Exercise: Only one stretch of the data below is needed. Output the lines from the one with "As -13.621 -4.606 6.338" up to and including the one with "As -10.234 -0.475 3.855", exactly as they stand.

------------------------------------------------------------------------

Mg in place of one As atom (As31Mg17, charge +1), relaxed in r2SCAN+rVV10:
48
Lattice="-7.8978 7.8978 0 -7.8978 -7.8978 0 -7.8978 0 9.1814" pbc="T T T"
Mg -3.987 -3.958 0.03
As -8.436 5.911 0.497
Mg -6.689 -5.926 0.585
As -8.433 -1.961 0.648
As -7.577 1.975 0.574
Mg -11.883 0.01 1.119
Mg -4.06 0.01 1.154
As -9.974 -3.537 1.706
As -6.039 3.533 1.728
As -5.917 -3.922 1.827
As -9.935 4.428 1.758
Mg -7.952 0.017 2.329
Mg -15.574 -0.784 2.624
As -12.327 2.138 2.74
As -4.472 2.001 2.849
As -11.482 -1.956 2.872
As -11.387 6.04 2.944
Mg -8.01 -3.913 3.418
Mg -8.047 3.793 3.484
As -13.798 0.569 3.944
As -9.939 -0.416 4.03
As -5.948 0.414 4.007
As -17.735 -0.316 4.082
Mg -11.907 -3.956 4.586
Mg -11.929 4.037 4.568
As -15.374 2.036 5.103
As -16.198 -1.974 5.164
As -8.419 -1.975 5.165
As -7.476 1.913 5.226
Mg -11.906 0.009 5.743
Mg -19.821 -0.081 5.76
As -9.84 4.268 6.245
As -9.94 -3.533 6.298
As -13.848 3.535 6.322
As -13.799 -4.518 6.384
Mg -15.943 0.155 6.845
Mg -8.008 -0.036 6.911
As -19.287 -2.087 7.384
As -11.483 -1.992 7.457
As -12.372 1.949 7.481
As -20.228 1.813 7.592
Mg -15.577 -3.169 7.703
Mg -15.852 3.932 8
As -21.716 -0.023 8.508
As -17.833 -0.478 8.57
As -9.975 -0.409 8.621
As -13.938 0.416 8.601
Mg -11.958 3.941 9.174

Mg in place of one As atom (As31Mg17, charge +3), loosely relaxed in r2SCAN+rVV10:
48
Lattice="-7.8978 7.8978 0 -7.8978 -7.8978 0 -7.8978 0 9.1814" pbc="T T T"
Mg -11.777 3.84 0.009
As -8.309 -1.953 0.569
As -7.478 1.975 0.576
Mg -2.686 1.982 0.566
As -8.308 5.907 0.582
Mg -11.767 0.111 1.146
Mg -4.359 -0.447 1.208
As -6.157 -4.881 1.276
As -9.866 -3.528 1.627
As -9.815 4.357 1.733
As -5.951 3.48 1.776
Mg -7.934 0.033 2.303
Mg -15.395 -0.376 2.443
As -11.426 -1.993 2.802
As -4.341 1.926 2.771
As -12.276 2.138 2.778
As -11.257 5.897 2.984
Mg -7.903 -4.026 3.347
Mg -7.916 3.859 3.508
As -5.823 0.302 3.919
As -9.879 -0.456 3.994
As -17.594 -0.399 3.998
As -13.644 0.584 4.099
Mg -11.745 -3.992 4.508
Mg -11.756 3.972 4.671
As -7.334 1.858 5.126
As -16.063 -1.979 5.168
As -8.339 -1.98 5.165
As -15.235 2.086 5.204
Mg -19.644 -0.015 5.657
Mg -11.737 0.049 5.824
As -13.648 -4.531 6.233
As -17.603 -3.55 6.339
As -9.884 -3.494 6.339
As -13.729 3.647 6.411
Mg -15.813 0.086 6.824
Mg -7.89 0.061 6.979
As -19.158 -1.941 7.348
As -11.429 -1.952 7.53
As -20.163 1.82 7.543
As -12.241 2.029 7.557
Mg -15.395 -3.563 7.888
Mg -15.838 3.916 8.031
As -17.712 -0.403 8.597
As -13.848 0.473 8.556
As -9.863 -0.416 8.699
As -21.927 0.899 9.032
Mg -12.271 4.41 9.122

Mg in place of one As atom (As31Mg17, charge +5), loosely relaxed in r2SCAN+rVV10:
48
Lattice="-7.8978 7.8978 0 -7.8978 -7.8978 0 -7.8978 0 9.1814" pbc="T T T"
As -13.964 1.444 0.475
Mg -2.698 1.985 0.528
As -8.297 -2.04 0.574
As -7.487 1.9 0.57
As -8.195 5.902 0.554
Mg -4.371 -0.461 1.183
Mg -11.229 0.054 1.222
As -5.984 -4.182 1.449
As -9.911 -3.563 1.594
As -9.725 4.34 1.687
As -5.968 3.393 1.803
Mg -7.846 -0.054 2.306
As -12.468 1.979 2.497
Mg -15.49 -0.537 2.58
As -11.497 -2.058 2.781
As -4.323 1.871 2.775
As -11.223 5.854 2.887
Mg -7.966 -4.017 3.32
Mg -7.938 3.753 3.519
As -9.918 -0.48 3.905
As -5.785 0.249 3.956
As -17.673 -0.452 4.057
As -13.721 0.592 4.094
Mg -11.764 -4.06 4.532
Mg -11.924 4.29 4.78
As -8.344 -2.021 5.032
As -16.117 -2.067 5.148
As -7.279 1.811 5.163
As -15.283 2.1 5.166
Mg -19.7 -0.013 5.79
Mg -11.738 0.131 5.751
As -13.621 -4.606 6.338
As -9.881 -3.46 6.299
As -9.772 4.224 6.292
As -13.793 3.622 6.44
Mg -15.72 0.031 6.729
Mg -8.157 -0.048 6.712
As -19.177 -2.033 7.352
As -11.331 -1.834 7.471
As -12.267 2.019 7.538
Mg -15.468 -3.449 7.72
As -20.217 1.817 7.785
Mg -15.899 3.858 8.051
As -17.618 -0.505 8.448
As -13.846 0.427 8.524
As -9.744 -0.382 8.746
Mg -19.528 4.007 9.093
Mg -12.359 4.393 9.146

Mg in place of one As atom (As31Mg17, charge -1), relaxed in r2SCAN+rVV10:
48
Lattice="-7.8978 7.8978 0 -7.8978 -7.8978 0 -7.8978 0 9.1814" pbc="T T T"
Mg -11.77 -3.69 0.304
As -8.166 -2.174 0.512
As -7.611 1.947 0.594
As -8.348 5.966 0.58
As -9.33 -4.445 1.016
Mg -11.803 0.093 1.123
Mg -3.965 0.159 1.117
Mg -15.051 1.803 1.27
As -9.974 4.523 1.677
As -6.129 3.525 1.786
As -5.738 -4.025 1.98
Mg -8.057 -0.15 2.285
As -11.864 -2.037 2.704
Mg -14.539 -1.523 2.69
As -4.559 2.006 2.927
As -12.179 2.083 2.937
As -11.369 6.188 2.888
Mg -8.026 -3.819 3.262
Mg -8.276 3.73 3.512
As -10.234 -0.475 3.855
As -17.631 -0.176 3.887
As -6.025 0.364 4.01
As -13.901 0.675 4.016
Mg -12.116 4.226 4.476
Mg -12.04 -3.862 4.588
As -8.609 -1.935 5.006
As -16.186 -1.837 5.03
As -15.468 2.182 5.15
As -7.547 1.872 5.233
Mg -19.649 0.049 5.655
Mg -11.959 0.22 5.793
As -9.888 4.447 6.066
As -10.045 -3.446 6.303
As -13.901 -4.473 6.392
As -13.932 3.708 6.361
Mg -15.823 0.081 6.835
Mg -7.852 -0.153 6.9
As -19.256 -1.972 7.392
As -11.468 -1.824 7.502
As -20.251 1.896 7.542
As -12.379 2.218 7.55
Mg -16.006 -4.069 7.883
Mg -15.956 3.965 8.053
As -9.844 -0.323 8.63
As -13.854 0.54 8.573
As -17.678 -0.565 8.668
As -21.76 0.29 8.68
Mg -12.005 -3.86 9.167

Mg in place of one As atom (As31Mg17, charge -3), relaxed in r2SCAN+rVV10:
48
Lattice="-7.8978 7.8978 0 -7.8978 -7.8978 0 -7.8978 0 9.1814" pbc="T T T"
Mg -4.019 -3.912 0.008
As -1.354 0.213 0.169
Mg -11.753 -3.68 0.371
As -8.197 -1.923 0.518
Mg -7.248 -5.922 0.576
As -7.548 1.975 0.576
As -8.195 5.871 0.627
Mg -3.854 -0.269 0.773
As -9.254 -4.162 0.978
Mg -11.917 -0.034 1.143
As -9.881 4.402 1.719
As -5.972 3.432 1.792
As -13.676 3.672 1.893
Mg -8.086 0 2.345
Mg -15.792 -0.346 2.524
As -11.812 -1.981 2.834
As -4.442 1.8 2.796
As -12.217 1.973 2.908
As -11.396 5.986 2.867
Mg -7.981 -3.881 3.308
Mg -7.959 3.87 3.493
As -10.133 -0.51 3.956
As -6.001 0.295 3.967
As -17.825 -0.363 4.114
As -13.861 0.511 4.062
Mg -11.95 -3.99 4.473
Mg -12.024 4.028 4.52
As -15.428 2.119 5.149
As -16.267 -1.975 5.165
As -8.555 -1.974 5.166
As -7.528 1.829 5.179
Mg -19.915 -0.073 5.807
Mg -11.948 0.044 5.857
As -9.932 4.314 6.214
As -13.862 -4.459 6.268
As -10.135 -3.438 6.373
As -13.901 3.652 6.363
Mg -15.858 0.078 6.837
Mg -7.977 -0.068 7.022
As -20.115 1.979 7.423
As -19.295 -2.034 7.462
As -11.814 -1.966 7.495
As -12.339 2.15 7.534
Mg -15.797 -3.606 7.804
Mg -15.987 3.947 7.985
As -21.573 0.28 8.439
As -13.872 0.52 8.538
As -17.78 -0.45 8.612

Mg in place of one As atom (As31Mg17, charge +2, atomic moments summing to 0.4 μB), loosely relaxed in r2SCAN+rVV10:
48
Lattice="-7.8978 7.8978 0 -7.8978 -7.8978 0 -7.8978 0 9.1814" pbc="T T T"
Mg -11.817 3.832 0.03
Mg -10.246 -5.91 0.556
As -8.316 -1.939 0.564
As -7.47 1.975 0.577
As -8.316 5.894 0.585
Mg -11.794 0.116 1.13
Mg -4.248 -0.355 1.186
As -6.226 -4.914 1.296
As -9.908 -3.459 1.663
As -9.831 4.35 1.74
As -5.935 3.489 1.757
Mg -15.468 -0.19 2.32
Mg -7.915 0.02 2.31
As -12.206 -5.949 2.751
As -12.281 2.14 2.768
As -11.453 -1.893 2.872
As -11.287 5.898 2.973
Mg -7.971 -4.058 3.369
Mg -7.893 3.895 3.488
As -5.816 0.349 3.926
As -17.599 -0.418 3.989
As -9.858 -0.399 4.041
As -13.652 0.556 4.061
Mg -11.783 -3.96 4.501
Mg -11.756 3.962 4.67
As -7.331 1.898 5.124
As -16.062 -1.975 5.163
As -8.325 -1.975 5.166
As -15.233 2.05 5.205
Mg -19.645 -0.007 5.656
Mg -11.774 0.017 5.834
As -13.66 -4.499 6.277
As -17.605 -3.526 6.337
As -9.861 -3.546 6.293
As -13.721 3.602 6.404
Mg -15.787 0.051 6.841
Mg -7.953 0.102 6.961
As -19.185 -1.941 7.356
As -11.454 -2.051 7.466
As -20.171 1.815 7.555
As -12.208 2.009 7.577
Mg -15.486 -3.766 8.021
Mg -15.818 3.928 8.024
As -17.726 -0.395 8.588
As -13.831 0.466 8.574
As -9.903 -0.482 8.662
As -21.978 0.903 9.016
Mg -20.055 -3.579 9.141

Mg in place of one As atom (As31Mg17, charge +4, atomic moments summing to 0.5 μB), relaxed in r2SCAN+rVV10:
48
Lattice="-7.8978 7.8978 0 -7.8978 -7.8978 0 -7.8978 0 9.1814" pbc="T T T"
As -13.978 1.158 0.049
As -8.307 -1.97 0.567
As -7.482 1.946 0.567
Mg -2.687 1.974 0.564
As -8.235 5.888 0.582
Mg -4.375 -0.462 1.205
Mg -11.605 0.067 1.175
As -6.024 -4.598 1.373
As -9.867 -3.542 1.611
As -9.772 4.338 1.708
As -5.951 3.433 1.779
Mg -7.929 0.013 2.303
Mg -15.457 -0.469 2.527
As -11.467 -2.041 2.793
As -4.328 1.902 2.781
As -12.302 2.072 2.758
As -11.259 5.849 2.938
Mg -7.892 -3.991 3.328
Mg -7.916 3.833 3.505
As -5.829 0.301 3.934
As -9.9 -0.495 3.962
As -17.659 -0.421 4.007
As -13.699 0.576 4.099
Mg -11.739 -4.017 4.524
Mg -11.787 3.992 4.676
As -8.317 -1.986 5.114
As -7.336 1.859 5.144
As -16.128 -2.003 5.172
As -15.267 2.099 5.184
Mg -19.693 -0.041 5.691
Mg -11.764 0.052 5.784
As -13.663 -4.513 6.253
As -9.869 -3.453 6.33
As -9.757 4.306 6.339
As -13.729 3.619 6.411
Mg -15.803 0.091 6.8
Mg -7.965 0.015 6.878
As -19.187 -1.959 7.359
As -11.376 -1.889 7.517
As -12.234 2 7.548
As -20.189 1.842 7.578
Mg -15.448 -3.46 7.794
Mg -15.84 3.892 8.025
As -13.846 0.452 8.546
As -17.695 -0.427 8.559
As -9.783 -0.41 8.742
Mg -19.606 3.92 9.144
Mg -12.285 4.383 9.131

Mg in place of one As atom (As31Mg17, charge -2, atomic moments summing to 0.5 μB), relaxed in r2SCAN+rVV10:
48
Lattice="-7.8978 7.8978 0 -7.8978 -7.8978 0 -7.8978 0 9.1814" pbc="T T T"
As -1.427 0.177 0.066
Mg -11.794 -3.788 0.244
Mg -7.303 -5.922 0.574
As -8.221 -1.934 0.56
As -7.516 1.976 0.576
As -8.22 5.884 0.586
Mg -3.896 -0.159 0.905
As -9.323 -4.127 1.078
Mg -11.918 -0.035 1.156
As -9.882 4.415 1.697
As -5.965 3.463 1.789
As -13.695 3.694 1.863
Mg -8.057 0.023 2.346
Mg -15.803 -0.389 2.512
As -11.708 -1.999 2.845
As -4.446 1.84 2.83
As -12.241 1.99 2.879
As -11.396 5.981 2.869
Mg -7.96 -3.877 3.342
Mg -7.974 3.879 3.479
As -10.09 -0.494 3.963
As -5.997 0.322 3.989
As -13.871 0.517 4.026
As -17.828 -0.358 4.109
Mg -11.951 -3.979 4.52
Mg -12.005 4.018 4.522
As -15.434 2.094 5.149
As -16.272 -1.975 5.164
As -8.526 -1.974 5.165
As -7.535 1.856 5.18
Mg -19.899 -0.067 5.807
Mg -11.949 0.035 5.809
As -9.932 4.307 6.219
As -13.871 -4.466 6.304
As -13.897 3.627 6.341
As -10.091 -3.453 6.367
Mg -15.871 0.07 6.85
Mg -7.958 -0.072 6.986
As -19.294 -2.031 7.459
As -11.707 -1.946 7.485
As -20.139 1.959 7.453
As -12.344 2.111 7.5
Mg -15.804 -3.561 7.816
Mg -15.956 3.924 7.985
As -21.593 0.255 8.469
As -13.864 0.489 8.541
As -17.781 -0.464 8.631
Mg -11.919 -3.911 9.175

As in place of one Mg atom (As33Mg15, charge +1), relaxed in r2SCAN+rVV10:
48
Lattice="-7.8978 7.8978 0 -7.8978 -7.8978 0 -7.8978 0 9.1814" pbc="T T T"
Mg -4.018 -3.976 0.003
As -8.474 5.902 0.383
As -8.343 -2 0.578
As -7.476 1.991 0.571
As -7.463 -6.141 0.662
Mg -11.797 0.013 1.134
Mg -3.949 0.097 1.125
As -6.009 -4.467 1.738
As -9.932 -3.514 1.689
As -5.959 3.548 1.729
As -9.894 4.376 1.688
As -15.581 -0.281 2.312
Mg -7.914 -0.005 2.278
As -11.459 -1.959 2.848
As -12.259 2.02 2.845
As -11.333 5.996 2.803
As -12.305 -5.88 2.877
Mg -8.002 -3.957 3.431
Mg -7.936 3.893 3.443
As -17.621 -0.42 3.938
As -9.905 -0.425 3.993
As -5.92 0.426 3.983
As -13.773 0.59 4.138
Mg -11.96 -3.893 4.601
Mg -11.85 4.029 4.555
As -16.112 -1.971 5.14
As -8.395 -1.991 5.132
As -7.489 1.915 5.176
As -15.332 2.094 5.222
Mg -19.748 0.047 5.694
Mg -11.778 0.037 5.804
As -9.816 4.406 6.227
As -9.93 -3.555 6.253
As -13.872 -4.459 6.382
As -13.769 3.621 6.35
Mg -7.943 -0.075 6.87
Mg -15.75 0.049 6.874
As -11.52 -2.046 7.396
As -19.246 -1.939 7.378
As -20.228 1.9 7.517
As -12.256 2.03 7.488
Mg -15.844 3.864 7.939
Mg -15.86 -3.986 8.065
As -10.007 -0.444 8.5
As -17.722 -0.424 8.582
As -21.721 0.267 8.608
As -13.807 0.48 8.599
Mg -11.934 4.052 9.155

As in place of one Mg atom (As33Mg15, charge +3), relaxed in r2SCAN+rVV10:
48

------------------------------------------------------------------------

Response below:
As -13.621 -4.606 6.338
As -9.881 -3.46 6.299
As -9.772 4.224 6.292
As -13.793 3.622 6.44
Mg -15.72 0.031 6.729
Mg -8.157 -0.048 6.712
As -19.177 -2.033 7.352
As -11.331 -1.834 7.471
As -12.267 2.019 7.538
Mg -15.468 -3.449 7.72
As -20.217 1.817 7.785
Mg -15.899 3.858 8.051
As -17.618 -0.505 8.448
As -13.846 0.427 8.524
As -9.744 -0.382 8.746
Mg -19.528 4.007 9.093
Mg -12.359 4.393 9.146

Mg in place of one As atom (As31Mg17, charge -1), relaxed in r2SCAN+rVV10:
48
Lattice="-7.8978 7.8978 0 -7.8978 -7.8978 0 -7.8978 0 9.1814" pbc="T T T"
Mg -11.77 -3.69 0.304
As -8.166 -2.174 0.512
As -7.611 1.947 0.594
As -8.348 5.966 0.58
As -9.33 -4.445 1.016
Mg -11.803 0.093 1.123
Mg -3.965 0.159 1.117
Mg -15.051 1.803 1.27
As -9.974 4.523 1.677
As -6.129 3.525 1.786
As -5.738 -4.025 1.98
Mg -8.057 -0.15 2.285
As -11.864 -2.037 2.704
Mg -14.539 -1.523 2.69
As -4.559 2.006 2.927
As -12.179 2.083 2.937
As -11.369 6.188 2.888
Mg -8.026 -3.819 3.262
Mg -8.276 3.73 3.512
As -10.234 -0.475 3.855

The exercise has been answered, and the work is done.